▸ Prompt: Return, exactly as written, every line from the first line of the data below through the line that contains "Answer: Schottky barrier to the conduction band 0.76".
════════════════════
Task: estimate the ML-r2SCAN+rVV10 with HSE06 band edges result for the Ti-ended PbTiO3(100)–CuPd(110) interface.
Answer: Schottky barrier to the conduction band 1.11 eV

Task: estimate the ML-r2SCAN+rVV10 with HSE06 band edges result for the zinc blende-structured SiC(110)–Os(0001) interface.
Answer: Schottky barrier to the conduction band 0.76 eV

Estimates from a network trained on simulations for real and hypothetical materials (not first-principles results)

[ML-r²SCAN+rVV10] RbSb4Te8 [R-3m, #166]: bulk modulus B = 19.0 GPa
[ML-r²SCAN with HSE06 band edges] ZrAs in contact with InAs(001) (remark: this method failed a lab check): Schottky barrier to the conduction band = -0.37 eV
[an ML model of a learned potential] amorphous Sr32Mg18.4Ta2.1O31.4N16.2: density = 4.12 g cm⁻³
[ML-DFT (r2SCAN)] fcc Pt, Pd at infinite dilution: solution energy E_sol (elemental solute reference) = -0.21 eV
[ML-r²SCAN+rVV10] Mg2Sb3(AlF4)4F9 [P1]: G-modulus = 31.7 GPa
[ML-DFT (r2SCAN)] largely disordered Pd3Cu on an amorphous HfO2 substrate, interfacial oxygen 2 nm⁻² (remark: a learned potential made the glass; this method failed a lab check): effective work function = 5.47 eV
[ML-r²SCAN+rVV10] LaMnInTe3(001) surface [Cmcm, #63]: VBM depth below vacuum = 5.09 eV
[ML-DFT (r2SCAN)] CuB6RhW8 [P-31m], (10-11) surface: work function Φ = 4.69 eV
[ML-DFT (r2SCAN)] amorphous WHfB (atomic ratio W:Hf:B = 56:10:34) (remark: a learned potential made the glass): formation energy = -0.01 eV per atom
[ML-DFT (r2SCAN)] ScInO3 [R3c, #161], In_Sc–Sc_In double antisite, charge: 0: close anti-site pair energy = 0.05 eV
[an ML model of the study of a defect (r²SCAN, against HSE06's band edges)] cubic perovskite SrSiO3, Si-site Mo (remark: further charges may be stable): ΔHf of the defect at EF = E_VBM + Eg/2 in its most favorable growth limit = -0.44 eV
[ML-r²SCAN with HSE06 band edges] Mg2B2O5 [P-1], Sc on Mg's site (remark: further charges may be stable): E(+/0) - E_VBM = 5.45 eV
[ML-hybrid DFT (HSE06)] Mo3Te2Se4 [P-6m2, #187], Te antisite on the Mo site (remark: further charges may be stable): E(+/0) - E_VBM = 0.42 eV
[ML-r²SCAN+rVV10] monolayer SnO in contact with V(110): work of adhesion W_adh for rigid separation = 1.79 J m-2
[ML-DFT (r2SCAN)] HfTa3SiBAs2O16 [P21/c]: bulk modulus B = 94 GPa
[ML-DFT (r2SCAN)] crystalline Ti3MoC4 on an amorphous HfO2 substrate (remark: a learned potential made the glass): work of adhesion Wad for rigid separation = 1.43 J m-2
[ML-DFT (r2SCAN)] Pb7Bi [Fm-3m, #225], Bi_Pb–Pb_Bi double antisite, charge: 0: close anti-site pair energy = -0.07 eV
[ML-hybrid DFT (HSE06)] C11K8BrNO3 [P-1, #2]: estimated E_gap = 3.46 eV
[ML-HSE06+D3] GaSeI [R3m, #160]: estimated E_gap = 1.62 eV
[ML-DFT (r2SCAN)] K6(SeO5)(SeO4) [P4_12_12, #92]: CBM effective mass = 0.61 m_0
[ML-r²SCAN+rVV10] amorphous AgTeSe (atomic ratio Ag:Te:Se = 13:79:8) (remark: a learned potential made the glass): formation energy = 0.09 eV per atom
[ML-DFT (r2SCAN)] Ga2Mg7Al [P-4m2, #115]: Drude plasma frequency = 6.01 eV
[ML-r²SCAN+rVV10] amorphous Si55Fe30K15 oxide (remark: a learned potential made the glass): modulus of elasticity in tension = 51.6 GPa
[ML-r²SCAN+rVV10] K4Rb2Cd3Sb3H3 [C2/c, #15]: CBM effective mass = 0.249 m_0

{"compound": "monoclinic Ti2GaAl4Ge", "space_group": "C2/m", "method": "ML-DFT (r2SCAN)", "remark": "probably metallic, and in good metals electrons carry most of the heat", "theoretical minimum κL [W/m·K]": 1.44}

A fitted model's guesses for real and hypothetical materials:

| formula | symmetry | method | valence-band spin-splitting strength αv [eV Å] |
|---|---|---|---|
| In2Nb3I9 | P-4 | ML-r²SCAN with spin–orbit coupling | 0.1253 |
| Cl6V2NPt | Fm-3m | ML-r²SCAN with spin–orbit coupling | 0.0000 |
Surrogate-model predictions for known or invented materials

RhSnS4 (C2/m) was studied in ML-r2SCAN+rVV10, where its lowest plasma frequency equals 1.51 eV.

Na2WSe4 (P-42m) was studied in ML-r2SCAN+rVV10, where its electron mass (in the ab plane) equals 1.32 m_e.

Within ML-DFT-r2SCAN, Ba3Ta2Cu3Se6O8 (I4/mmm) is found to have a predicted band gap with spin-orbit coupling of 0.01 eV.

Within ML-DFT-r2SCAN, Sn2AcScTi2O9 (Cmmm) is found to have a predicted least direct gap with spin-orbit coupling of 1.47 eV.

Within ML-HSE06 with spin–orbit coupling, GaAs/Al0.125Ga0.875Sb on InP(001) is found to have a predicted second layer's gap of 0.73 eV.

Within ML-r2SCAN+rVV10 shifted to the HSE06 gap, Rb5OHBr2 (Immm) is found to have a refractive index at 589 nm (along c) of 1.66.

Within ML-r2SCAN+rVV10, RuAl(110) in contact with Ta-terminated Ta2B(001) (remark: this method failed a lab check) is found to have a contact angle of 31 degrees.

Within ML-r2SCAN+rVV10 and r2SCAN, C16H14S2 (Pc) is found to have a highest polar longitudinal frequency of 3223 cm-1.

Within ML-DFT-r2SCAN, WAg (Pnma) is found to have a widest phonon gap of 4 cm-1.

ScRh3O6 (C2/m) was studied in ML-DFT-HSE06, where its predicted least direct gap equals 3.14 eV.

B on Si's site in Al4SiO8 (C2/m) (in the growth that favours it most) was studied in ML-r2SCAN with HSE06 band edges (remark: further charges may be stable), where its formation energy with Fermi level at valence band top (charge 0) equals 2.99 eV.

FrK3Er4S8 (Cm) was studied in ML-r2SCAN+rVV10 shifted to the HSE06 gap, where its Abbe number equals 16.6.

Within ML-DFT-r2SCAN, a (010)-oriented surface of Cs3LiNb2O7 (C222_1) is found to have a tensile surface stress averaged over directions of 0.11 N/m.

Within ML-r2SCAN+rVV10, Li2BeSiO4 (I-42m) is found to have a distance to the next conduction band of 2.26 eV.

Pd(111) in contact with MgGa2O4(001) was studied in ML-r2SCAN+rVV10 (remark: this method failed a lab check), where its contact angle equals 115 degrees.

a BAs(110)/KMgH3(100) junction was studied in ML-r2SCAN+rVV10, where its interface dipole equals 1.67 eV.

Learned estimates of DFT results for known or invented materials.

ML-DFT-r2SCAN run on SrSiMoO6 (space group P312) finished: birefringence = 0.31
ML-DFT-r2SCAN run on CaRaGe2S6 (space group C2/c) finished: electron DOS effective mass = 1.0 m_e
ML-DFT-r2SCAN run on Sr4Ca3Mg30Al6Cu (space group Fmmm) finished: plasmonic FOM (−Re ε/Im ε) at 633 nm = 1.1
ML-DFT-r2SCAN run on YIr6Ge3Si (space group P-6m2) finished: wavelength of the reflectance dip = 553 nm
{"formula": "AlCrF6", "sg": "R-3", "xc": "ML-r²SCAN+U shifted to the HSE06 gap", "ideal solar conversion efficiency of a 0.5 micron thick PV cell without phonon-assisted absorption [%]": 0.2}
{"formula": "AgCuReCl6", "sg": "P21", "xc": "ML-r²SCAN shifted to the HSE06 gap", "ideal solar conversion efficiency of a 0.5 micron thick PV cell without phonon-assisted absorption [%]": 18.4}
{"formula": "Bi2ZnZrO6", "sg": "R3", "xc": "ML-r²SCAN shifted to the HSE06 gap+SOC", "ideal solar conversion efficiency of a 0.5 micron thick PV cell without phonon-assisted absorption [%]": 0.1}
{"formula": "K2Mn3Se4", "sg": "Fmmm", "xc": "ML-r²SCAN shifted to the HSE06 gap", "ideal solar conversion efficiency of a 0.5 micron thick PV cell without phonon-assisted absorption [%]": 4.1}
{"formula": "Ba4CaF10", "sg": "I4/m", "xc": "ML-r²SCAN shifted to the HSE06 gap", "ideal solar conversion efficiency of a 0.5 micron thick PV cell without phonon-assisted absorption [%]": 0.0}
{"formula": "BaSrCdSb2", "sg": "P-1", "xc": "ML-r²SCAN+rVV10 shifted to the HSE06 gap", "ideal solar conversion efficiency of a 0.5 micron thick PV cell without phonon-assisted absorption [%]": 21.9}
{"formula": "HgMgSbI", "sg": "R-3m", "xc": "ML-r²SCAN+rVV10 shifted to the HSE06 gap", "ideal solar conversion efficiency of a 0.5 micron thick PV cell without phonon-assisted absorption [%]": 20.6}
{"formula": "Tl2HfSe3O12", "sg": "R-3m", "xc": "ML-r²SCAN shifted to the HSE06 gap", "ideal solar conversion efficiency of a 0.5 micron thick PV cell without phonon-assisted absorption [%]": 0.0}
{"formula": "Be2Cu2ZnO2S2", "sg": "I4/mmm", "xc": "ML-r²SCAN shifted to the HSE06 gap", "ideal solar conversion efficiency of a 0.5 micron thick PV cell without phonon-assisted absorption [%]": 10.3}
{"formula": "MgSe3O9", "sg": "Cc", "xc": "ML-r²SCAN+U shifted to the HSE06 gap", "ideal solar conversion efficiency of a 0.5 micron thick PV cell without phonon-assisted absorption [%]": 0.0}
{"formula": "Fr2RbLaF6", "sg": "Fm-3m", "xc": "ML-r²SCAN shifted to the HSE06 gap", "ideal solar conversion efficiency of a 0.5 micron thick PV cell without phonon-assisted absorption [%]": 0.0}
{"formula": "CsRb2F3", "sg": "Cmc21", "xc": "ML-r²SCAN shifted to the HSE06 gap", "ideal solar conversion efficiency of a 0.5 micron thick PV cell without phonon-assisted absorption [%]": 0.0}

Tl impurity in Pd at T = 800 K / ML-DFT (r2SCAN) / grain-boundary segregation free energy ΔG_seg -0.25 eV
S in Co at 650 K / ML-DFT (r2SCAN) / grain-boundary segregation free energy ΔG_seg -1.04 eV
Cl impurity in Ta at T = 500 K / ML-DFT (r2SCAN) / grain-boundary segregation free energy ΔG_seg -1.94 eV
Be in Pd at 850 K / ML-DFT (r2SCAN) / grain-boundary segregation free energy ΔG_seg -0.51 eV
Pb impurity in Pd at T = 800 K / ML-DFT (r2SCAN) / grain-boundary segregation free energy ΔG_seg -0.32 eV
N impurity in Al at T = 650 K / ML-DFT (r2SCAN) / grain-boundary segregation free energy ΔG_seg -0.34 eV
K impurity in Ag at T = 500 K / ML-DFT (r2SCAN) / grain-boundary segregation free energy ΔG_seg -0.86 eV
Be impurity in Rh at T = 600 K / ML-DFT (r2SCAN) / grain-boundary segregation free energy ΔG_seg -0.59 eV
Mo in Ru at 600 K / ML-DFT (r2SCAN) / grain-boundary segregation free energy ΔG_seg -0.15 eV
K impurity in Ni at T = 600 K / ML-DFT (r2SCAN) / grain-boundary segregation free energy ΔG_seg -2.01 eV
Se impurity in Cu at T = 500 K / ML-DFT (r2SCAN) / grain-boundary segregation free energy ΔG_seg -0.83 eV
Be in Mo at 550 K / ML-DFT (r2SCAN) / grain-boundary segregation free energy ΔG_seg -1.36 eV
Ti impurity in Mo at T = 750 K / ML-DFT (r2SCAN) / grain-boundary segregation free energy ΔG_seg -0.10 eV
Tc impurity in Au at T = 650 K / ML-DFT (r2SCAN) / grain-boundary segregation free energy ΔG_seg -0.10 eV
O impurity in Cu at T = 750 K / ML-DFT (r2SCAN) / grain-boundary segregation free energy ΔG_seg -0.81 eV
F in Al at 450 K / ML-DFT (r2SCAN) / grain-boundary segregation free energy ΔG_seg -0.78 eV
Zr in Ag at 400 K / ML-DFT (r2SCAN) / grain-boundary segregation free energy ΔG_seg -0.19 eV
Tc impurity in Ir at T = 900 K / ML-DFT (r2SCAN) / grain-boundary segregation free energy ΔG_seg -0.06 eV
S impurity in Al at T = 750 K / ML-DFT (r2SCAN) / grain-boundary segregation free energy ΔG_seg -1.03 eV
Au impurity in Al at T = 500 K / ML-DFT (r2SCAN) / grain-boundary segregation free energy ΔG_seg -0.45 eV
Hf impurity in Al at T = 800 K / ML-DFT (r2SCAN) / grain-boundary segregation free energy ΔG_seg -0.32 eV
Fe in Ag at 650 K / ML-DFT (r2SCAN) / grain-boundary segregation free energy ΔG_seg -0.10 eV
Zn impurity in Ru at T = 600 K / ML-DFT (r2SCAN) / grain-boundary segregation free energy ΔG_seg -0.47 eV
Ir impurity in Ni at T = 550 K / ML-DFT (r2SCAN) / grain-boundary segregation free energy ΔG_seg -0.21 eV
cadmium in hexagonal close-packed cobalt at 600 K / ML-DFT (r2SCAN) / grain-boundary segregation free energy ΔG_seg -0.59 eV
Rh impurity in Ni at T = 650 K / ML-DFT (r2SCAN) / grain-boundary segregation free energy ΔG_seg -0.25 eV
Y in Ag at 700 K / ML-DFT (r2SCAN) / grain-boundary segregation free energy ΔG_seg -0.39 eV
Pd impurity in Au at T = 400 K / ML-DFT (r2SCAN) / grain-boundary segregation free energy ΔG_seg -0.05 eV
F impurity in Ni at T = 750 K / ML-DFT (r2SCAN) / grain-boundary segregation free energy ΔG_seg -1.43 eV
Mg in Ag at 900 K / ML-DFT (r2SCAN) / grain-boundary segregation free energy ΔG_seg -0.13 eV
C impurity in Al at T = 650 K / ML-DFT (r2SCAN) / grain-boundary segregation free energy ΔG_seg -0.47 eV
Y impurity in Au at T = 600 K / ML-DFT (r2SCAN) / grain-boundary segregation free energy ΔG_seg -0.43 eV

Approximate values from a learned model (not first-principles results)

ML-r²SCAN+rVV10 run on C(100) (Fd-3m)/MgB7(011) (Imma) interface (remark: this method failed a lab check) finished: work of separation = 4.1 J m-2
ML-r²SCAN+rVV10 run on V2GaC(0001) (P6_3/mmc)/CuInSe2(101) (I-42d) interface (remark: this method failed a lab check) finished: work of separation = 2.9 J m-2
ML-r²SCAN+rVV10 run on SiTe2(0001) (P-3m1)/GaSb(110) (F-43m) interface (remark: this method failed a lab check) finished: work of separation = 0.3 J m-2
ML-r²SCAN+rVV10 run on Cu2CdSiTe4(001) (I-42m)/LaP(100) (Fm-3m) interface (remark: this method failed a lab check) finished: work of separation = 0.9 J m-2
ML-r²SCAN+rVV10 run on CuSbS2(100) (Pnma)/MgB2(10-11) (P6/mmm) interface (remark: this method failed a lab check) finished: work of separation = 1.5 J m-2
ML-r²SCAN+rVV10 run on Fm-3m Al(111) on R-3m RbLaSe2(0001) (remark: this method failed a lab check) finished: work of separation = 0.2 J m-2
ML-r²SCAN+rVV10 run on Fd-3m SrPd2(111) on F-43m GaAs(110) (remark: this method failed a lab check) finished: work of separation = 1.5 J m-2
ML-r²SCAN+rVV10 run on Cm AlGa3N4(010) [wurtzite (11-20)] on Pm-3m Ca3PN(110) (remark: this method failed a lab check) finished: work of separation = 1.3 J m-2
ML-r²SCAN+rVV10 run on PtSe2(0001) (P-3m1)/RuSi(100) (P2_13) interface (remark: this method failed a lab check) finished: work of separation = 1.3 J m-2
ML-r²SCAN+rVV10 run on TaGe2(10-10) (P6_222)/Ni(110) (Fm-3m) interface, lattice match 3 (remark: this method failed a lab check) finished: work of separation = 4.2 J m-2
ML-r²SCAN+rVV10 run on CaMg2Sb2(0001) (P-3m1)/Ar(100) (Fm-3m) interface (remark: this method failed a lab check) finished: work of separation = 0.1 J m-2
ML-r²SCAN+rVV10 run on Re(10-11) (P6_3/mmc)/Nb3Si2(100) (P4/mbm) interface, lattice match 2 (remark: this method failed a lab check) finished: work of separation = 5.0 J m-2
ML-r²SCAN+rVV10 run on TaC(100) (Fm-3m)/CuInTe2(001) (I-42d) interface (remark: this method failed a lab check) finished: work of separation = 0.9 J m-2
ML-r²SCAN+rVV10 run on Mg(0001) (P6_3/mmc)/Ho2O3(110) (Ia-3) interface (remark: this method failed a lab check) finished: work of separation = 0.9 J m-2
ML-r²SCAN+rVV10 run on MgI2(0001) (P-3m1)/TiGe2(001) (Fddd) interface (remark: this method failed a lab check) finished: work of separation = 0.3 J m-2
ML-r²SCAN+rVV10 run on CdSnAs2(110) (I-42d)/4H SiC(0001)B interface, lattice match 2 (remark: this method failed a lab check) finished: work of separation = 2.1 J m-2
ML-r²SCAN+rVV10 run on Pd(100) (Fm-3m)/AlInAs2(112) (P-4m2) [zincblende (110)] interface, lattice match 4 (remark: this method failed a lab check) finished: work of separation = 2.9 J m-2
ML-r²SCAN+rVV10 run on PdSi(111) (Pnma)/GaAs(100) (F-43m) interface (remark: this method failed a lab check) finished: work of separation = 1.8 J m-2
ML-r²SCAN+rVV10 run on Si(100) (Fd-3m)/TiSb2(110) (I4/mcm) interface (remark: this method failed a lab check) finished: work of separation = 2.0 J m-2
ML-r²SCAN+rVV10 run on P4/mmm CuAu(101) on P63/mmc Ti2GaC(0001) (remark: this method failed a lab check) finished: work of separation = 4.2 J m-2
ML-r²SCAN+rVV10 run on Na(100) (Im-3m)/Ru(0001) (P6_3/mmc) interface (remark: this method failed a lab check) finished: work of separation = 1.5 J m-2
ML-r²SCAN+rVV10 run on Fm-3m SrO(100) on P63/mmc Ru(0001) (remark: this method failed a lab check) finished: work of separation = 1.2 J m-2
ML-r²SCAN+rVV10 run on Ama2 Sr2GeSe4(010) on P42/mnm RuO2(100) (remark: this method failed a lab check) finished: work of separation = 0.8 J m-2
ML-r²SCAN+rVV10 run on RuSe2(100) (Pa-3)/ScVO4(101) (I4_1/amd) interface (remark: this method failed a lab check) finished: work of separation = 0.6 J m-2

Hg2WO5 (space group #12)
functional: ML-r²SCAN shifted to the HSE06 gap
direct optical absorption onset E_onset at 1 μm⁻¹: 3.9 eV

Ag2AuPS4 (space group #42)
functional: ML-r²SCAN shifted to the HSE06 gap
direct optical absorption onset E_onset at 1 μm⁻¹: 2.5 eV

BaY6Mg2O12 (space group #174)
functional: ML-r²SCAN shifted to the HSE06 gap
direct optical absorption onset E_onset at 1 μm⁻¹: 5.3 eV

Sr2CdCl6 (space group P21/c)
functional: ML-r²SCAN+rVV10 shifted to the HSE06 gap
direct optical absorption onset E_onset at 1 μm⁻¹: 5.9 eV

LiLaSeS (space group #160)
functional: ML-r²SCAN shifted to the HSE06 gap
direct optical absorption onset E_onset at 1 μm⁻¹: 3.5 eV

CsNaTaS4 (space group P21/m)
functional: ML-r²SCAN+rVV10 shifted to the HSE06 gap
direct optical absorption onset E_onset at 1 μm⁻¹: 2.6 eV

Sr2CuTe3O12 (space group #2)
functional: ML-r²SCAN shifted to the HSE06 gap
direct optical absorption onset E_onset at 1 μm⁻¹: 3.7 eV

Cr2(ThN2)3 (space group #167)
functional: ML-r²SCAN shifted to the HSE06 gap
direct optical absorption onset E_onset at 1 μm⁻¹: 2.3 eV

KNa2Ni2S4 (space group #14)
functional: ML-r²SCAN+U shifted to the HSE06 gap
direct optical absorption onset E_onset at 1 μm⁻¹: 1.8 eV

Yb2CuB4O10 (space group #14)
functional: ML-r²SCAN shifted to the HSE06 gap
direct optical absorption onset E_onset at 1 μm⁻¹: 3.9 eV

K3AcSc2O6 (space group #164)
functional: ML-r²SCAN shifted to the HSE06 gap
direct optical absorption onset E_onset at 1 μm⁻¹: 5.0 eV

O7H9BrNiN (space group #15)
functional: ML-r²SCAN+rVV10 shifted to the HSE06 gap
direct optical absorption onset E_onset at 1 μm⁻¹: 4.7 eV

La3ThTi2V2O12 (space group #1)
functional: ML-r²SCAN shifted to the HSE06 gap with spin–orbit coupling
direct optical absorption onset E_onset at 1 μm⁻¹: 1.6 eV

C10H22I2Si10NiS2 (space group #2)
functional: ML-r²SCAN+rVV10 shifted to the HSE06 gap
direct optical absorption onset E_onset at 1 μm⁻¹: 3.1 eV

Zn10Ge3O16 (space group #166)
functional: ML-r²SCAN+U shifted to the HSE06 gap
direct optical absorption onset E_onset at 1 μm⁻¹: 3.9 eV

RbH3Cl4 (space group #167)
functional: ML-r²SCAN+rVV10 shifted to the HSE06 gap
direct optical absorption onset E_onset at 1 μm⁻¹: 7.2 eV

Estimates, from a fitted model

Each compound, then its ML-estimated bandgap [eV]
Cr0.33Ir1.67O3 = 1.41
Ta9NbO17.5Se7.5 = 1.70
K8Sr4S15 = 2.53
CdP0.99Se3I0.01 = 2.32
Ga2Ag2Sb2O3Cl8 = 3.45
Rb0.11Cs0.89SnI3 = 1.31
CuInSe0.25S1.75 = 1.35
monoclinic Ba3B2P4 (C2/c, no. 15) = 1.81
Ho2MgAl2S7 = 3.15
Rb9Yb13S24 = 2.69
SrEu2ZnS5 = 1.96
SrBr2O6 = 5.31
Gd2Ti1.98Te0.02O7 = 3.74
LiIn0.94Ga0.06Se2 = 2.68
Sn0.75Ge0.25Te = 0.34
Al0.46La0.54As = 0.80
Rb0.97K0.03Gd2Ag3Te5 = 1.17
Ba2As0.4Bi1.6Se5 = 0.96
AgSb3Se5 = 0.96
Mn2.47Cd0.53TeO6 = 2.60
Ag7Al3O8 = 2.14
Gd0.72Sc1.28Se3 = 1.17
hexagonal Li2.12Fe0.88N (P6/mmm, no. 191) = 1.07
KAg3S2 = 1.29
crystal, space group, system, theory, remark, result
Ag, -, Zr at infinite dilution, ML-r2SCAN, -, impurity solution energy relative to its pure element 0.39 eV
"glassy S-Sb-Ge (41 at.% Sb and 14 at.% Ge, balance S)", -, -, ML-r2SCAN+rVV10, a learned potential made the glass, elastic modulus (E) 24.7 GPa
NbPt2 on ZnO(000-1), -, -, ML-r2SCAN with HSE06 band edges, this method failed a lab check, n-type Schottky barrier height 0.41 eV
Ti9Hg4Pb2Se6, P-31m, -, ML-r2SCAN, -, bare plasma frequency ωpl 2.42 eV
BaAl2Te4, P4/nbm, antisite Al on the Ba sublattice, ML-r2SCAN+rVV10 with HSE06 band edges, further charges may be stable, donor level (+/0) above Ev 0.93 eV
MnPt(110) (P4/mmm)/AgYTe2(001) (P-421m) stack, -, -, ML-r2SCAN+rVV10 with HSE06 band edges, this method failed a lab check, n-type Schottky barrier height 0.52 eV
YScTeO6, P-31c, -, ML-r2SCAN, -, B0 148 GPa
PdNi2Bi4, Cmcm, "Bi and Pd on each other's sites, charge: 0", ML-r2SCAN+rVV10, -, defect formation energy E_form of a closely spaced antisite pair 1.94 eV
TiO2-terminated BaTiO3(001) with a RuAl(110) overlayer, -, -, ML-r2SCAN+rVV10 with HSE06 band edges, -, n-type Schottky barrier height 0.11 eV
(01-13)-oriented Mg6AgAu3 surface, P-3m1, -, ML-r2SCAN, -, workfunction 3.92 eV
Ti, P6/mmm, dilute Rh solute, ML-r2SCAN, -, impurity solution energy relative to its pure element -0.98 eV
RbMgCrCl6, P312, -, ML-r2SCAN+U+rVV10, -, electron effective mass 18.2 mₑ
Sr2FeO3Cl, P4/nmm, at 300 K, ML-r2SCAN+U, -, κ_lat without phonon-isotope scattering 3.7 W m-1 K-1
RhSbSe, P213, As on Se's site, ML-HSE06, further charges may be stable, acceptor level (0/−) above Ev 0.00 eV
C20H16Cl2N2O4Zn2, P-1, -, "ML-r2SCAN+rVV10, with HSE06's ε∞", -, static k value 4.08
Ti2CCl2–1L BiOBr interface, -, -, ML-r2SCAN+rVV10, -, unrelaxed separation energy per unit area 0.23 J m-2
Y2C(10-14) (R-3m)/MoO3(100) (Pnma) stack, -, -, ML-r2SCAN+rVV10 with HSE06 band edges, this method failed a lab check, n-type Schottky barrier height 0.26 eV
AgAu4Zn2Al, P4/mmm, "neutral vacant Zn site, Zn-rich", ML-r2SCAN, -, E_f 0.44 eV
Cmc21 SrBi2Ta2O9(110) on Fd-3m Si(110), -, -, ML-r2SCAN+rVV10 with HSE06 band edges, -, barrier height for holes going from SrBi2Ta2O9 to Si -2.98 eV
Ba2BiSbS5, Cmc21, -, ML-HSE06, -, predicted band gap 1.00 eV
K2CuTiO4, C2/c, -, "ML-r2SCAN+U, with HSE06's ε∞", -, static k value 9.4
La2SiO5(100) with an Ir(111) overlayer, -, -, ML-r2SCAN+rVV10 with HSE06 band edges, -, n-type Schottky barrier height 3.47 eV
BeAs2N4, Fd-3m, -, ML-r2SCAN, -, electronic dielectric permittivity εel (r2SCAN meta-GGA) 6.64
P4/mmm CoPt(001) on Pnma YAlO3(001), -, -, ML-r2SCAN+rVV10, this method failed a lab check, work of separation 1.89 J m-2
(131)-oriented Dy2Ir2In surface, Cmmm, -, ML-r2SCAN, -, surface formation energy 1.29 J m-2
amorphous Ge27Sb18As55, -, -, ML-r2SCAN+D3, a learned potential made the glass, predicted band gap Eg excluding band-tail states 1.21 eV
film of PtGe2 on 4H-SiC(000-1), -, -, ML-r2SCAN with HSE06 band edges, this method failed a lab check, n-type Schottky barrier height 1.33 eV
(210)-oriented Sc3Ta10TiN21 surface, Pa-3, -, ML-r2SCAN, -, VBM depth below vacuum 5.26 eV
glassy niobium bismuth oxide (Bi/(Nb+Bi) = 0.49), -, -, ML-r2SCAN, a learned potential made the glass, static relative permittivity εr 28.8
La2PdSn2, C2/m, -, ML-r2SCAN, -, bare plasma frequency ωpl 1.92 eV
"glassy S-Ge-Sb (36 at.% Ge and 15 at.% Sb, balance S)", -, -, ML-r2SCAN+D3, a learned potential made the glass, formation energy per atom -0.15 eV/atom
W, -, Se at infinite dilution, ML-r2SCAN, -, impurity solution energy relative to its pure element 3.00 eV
════════════════════
▸ Completed exercise:
Task: estimate the ML-r2SCAN+rVV10 with HSE06 band edges result for the Ti-ended PbTiO3(100)–CuPd(110) interface.
Answer: Schottky barrier to the conduction band 1.11 eV

Task: estimate the ML-r2SCAN+rVV10 with HSE06 band edges result for the zinc blende-structured SiC(110)–Os(0001) interface.
Answer: Schottky barrier to the conduction band 0.76 eV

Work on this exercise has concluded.